■ Assignment
The string "adsorbed" appears in some lines of the entries that follow; copy each such line.

Saved entries:
★ ★ ★ ★ ★

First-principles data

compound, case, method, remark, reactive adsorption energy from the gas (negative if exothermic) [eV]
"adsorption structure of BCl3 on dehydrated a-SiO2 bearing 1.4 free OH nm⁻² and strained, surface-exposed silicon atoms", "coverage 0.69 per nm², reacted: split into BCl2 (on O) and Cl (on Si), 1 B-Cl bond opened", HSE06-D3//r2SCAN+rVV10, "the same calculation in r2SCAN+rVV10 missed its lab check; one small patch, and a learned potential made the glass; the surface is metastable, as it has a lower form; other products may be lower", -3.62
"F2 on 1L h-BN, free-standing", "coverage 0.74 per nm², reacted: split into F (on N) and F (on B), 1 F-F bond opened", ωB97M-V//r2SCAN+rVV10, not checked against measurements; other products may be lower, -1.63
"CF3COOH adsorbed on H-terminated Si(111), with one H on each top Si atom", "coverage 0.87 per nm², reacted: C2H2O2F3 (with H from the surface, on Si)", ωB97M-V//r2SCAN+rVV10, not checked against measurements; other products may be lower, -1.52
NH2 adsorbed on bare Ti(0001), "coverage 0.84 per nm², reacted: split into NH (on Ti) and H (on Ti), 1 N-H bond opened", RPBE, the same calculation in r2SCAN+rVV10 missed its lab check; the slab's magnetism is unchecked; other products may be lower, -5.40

★ ★ ★ ★ ★

■ Your solution
"CF3COOH adsorbed on H-terminated Si(111), with one H on each top Si atom", "coverage 0.87 per nm², reacted: C2H2O2F3 (with H from the surface, on Si)", ωB97M-V//r2SCAN+rVV10, not checked against measurements; other products may be lower, -1.52
NH2 adsorbed on bare Ti(0001), "coverage 0.84 per nm², reacted: split into NH (on Ti) and H (on Ti), 1 N-H bond opened", RPBE, the same calculation in r2SCAN+rVV10 missed its lab check; the slab's magnetism is unchecked; other products may be lower, -5.40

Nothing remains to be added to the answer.